WHAT IS REQUIRED:
Starting with the line that contains "A slab (C68Co, net moment 2" and stopping after the line that contains "C 7.317 5.719 6.646", copy the entries below exactly. Include nothing else.

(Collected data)
● ● ● ● ● ● ●

Relaxed structures from a DFT study of one Co atom on free-standing graphene with a four-atom hole (one C and its three neighbours)

They can include metastable forms and reference structures, such as a clean host or a free molecule. Learned potentials proposed many of the starting structures, and made any amorphous part.

A slab (C68Co, net moment 2 μB), relaxed in r2SCAN+rVV10:
69
Lattice="14.7285 0 0 -7.3642 12.7552 0 0 0 14" pbc="T T F"
C 13.79 0.718 6.573
C -0.455 2.017 6.615
C -1.122 3.416 6.621
C -0.004 4.284 6.642
C -2.455 5.574 6.633
C 7.317 5.719 6.646
C 9.782 5.658 6.641
C -1.256 6.35 6.634
C 11.035 6.327 6.629
C 8.557 6.409 6.632
C 6.106 6.462 6.645
C -3.7 7.765 6.619
C -1.257 7.773 6.643
C 6.137 7.918 6.646
C 8.567 7.852 6.617
C -2.478 8.474 6.632
C 9.804 8.518 6.611
C 7.382 8.652 6.626
C -2.477 9.897 6.648
C -4.911 9.95 6.611
C 7.434 10.155 6.621
C -3.674 10.597 6.634
C -6.007 10.843 6.616
C -5.12 12.508 6.646
C 2.158 1.266 6.658
C 4.745 1.407 6.684
C 3.479 2.055 6.666
C 5.992 2.141 6.705
C 1.015 2.182 6.666
C 3.593 3.517 6.662
C 1.218 3.586 6.658
C 6.05 3.567 6.681
C 8.509 3.568 6.729
C 12.305 4.106 6.667
C 9.776 4.232 6.7
C 2.425 4.287 6.658
C 4.832 4.269 6.662
C 7.29 4.29 6.68
C -0.016 5.687 6.65
C 2.439 5.72 6.663
C 4.872 5.721 6.656
C 1.212 6.415 6.665
C 3.661 6.449 6.667
C 1.209 7.836 6.683
C 3.676 7.885 6.691
C -0.035 8.508 6.677
C 2.436 8.573 6.71
C 4.906 8.63 6.69
C -0.048 9.928 6.715
C 4.917 10.065 6.745
C -1.274 10.63 6.693
C 6.147 10.818 6.673
C -3.796 12.01 6.653
C -1.34 12.051 6.714
C -2.584 12.75 6.683
C 7.233 0.017 6.776
C 7.216 1.439 6.764
C 8.445 2.156 6.803
C 11.008 3.461 6.77
C 2.425 9.997 6.772
C 1.166 10.655 6.782
C 3.652 10.753 6.844
C 1.098 12.065 6.839
C 6.118 12.227 6.752
C 9.648 1.453 6.937
C 9.659 0.028 6.963
C 10.907 2.072 6.999
C 3.547 12.147 7.036
Co 12.153 0.705 7.427

A slab (C68Co, net moment 3 μB), relaxed in r2SCAN+rVV10:
69
Lattice="14.7285 0 0 -7.3642 12.7552 0 0 0 14" pbc="T T F"
Co -0.022 0.757 0.018
C 2.411 1.261 0.018
C 12.293 1.29 0.02
C 4.908 1.379 0.019
C 7.359 1.401 0.019
C 9.807 1.387 0.019
C 1.247 2.035 0.016
C 3.662 2.035 0.019
C 6.133 2.111 0.019
C 8.582 2.115 0.019
C 11.046 2.053 0.02
C 13.463 2.053 0.022
C -1.24 3.463 0.02
C 1.232 3.453 0.017
C 3.674 3.481 0.018
C 6.137 3.539 0.019
C 8.582 3.542 0.019
C 11.043 3.494 0.02
C -0.001 4.177 0.018
C 2.456 4.196 0.018
C 4.905 4.237 0.018
C 9.812 4.245 0.019
C 12.263 4.205 0.02
C 7.359 4.269 0.019
C -2.469 5.633 0.02
C 0.001 5.596 0.019
C 2.466 5.629 0.018
C 4.923 5.681 0.019
C 7.362 5.71 0.019
C 9.801 5.686 0.019
C -1.229 6.322 0.019
C 1.232 6.322 0.019
C 3.692 6.373 0.018
C 6.15 6.439 0.019
C 8.575 6.441 0.019
C 11.035 6.376 0.019
C -1.223 7.742 0.019
C 1.23 7.743 0.019
C -3.693 7.805 0.019
C 3.697 7.804 0.018
C 6.166 7.906 0.019
C 8.566 7.904 0.019
C -2.444 8.464 0.019
C 0.004 8.454 0.019
C 2.451 8.467 0.018
C -4.917 8.568 0.019
C 4.922 8.566 0.019
C 7.369 8.708 0.019
C -2.427 9.878 0.019
C 0.005 9.88 0.019
C 2.439 9.884 0.018
C -4.896 9.996 0.019
C 4.909 9.999 0.019
C 7.378 10.313 0.019
C -3.624 10.585 0.019
C -1.211 10.595 0.019
C 1.218 10.598 0.019
C 3.637 10.594 0.018
C -5.99 10.925 0.019
C 6.024 10.894 0.019
C -3.685 11.985 0.019
C -1.227 12.015 0.019
C 1.224 12.019 0.019
C 3.684 11.999 0.019
C -4.985 12.515 0.019
C 4.96 12.565 0.02
C -2.46 12.721 0.019
C -0.002 12.734 0.019
C 2.452 12.73 0.019

A slab (C68Co, net moment 3 μB), relaxed in r2SCAN+rVV10:
69
Lattice="14.7285 0 0 -7.3642 12.7552 0 0 0 14" pbc="T T F"
C 7.348 0.003 7.002
C 9.842 0.025 7
C 12.306 0.062 6.996
C 2.11 1.2 7.002
C 4.79 1.376 7.002
C 7.329 1.417 7.002
C 9.847 1.437 7.001
C 12.38 1.457 7
C 3.496 2.011 7.002
C 0.931 2.082 7.002
C 6.062 2.1 7.002
C 8.582 2.127 7.002
C -1.051 2.17 7.002
C 11.096 2.154 7.002
C 1.148 3.496 7.003
C 3.589 3.454 7.002
C 6.089 3.517 7.002
C 8.575 3.545 7.003
C -1.197 3.557 7.004
C 11.055 3.561 7.003
C 2.395 4.201 7.003
C 4.851 4.202 7.002
C 7.335 4.24 7.003
C -2.446 4.259 7.004
C -0.004 4.3 7.004
C 9.811 4.258 7.003
C 2.443 5.643 7.003
C 4.895 5.644 7.002
C -2.444 5.678 7.004
C 0.013 5.693 7.004
C 7.356 5.664 7.003
C 9.819 5.674 7.003
C -3.676 6.383 7.004
C -1.216 6.393 7.004
C 1.245 6.391 7.004
C 3.68 6.364 7.002
C 6.137 6.382 7.002
C 8.591 6.382 7.003
C -3.666 7.802 7.003
C -1.201 7.803 7.003
C 1.262 7.811 7.003
C 3.711 7.797 7.002
C 6.176 7.826 7.002
C 8.613 7.808 7.002
C -4.894 8.517 7.002
C -2.428 8.498 7.002
C 0.033 8.517 7.003
C 2.494 8.52 7.002
C 4.947 8.523 7.001
C 7.422 8.56 7.002
C -4.868 9.946 7.001
C -2.415 9.91 7.001
C 0.037 9.935 7.002
C 2.507 9.948 7.001
C 4.978 9.955 7
C 7.467 10.032 7.001
C -3.626 10.593 7.001
C -1.199 10.631 7.001
C 1.263 10.651 7.001
C 3.735 10.66 7
C 6.215 10.652 6.999
C -5.976 10.811 7.002
C -3.752 11.988 7.001
C -1.253 12.043 7.001
C 1.239 12.069 7.001
C 3.733 12.091 6.998
Co 6.686 12.39 6.997
C -5.105 12.469 7.002
C -2.526 12.722 7.002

● ● ● ● ● ● ●

ANSWER TO THE EXERCISE:
A slab (C68Co, net moment 2 μB), relaxed in r2SCAN+rVV10:
69
Lattice="14.7285 0 0 -7.3642 12.7552 0 0 0 14" pbc="T T F"
C 13.79 0.718 6.573
C -0.455 2.017 6.615
C -1.122 3.416 6.621
C -0.004 4.284 6.642
C -2.455 5.574 6.633
C 7.317 5.719 6.646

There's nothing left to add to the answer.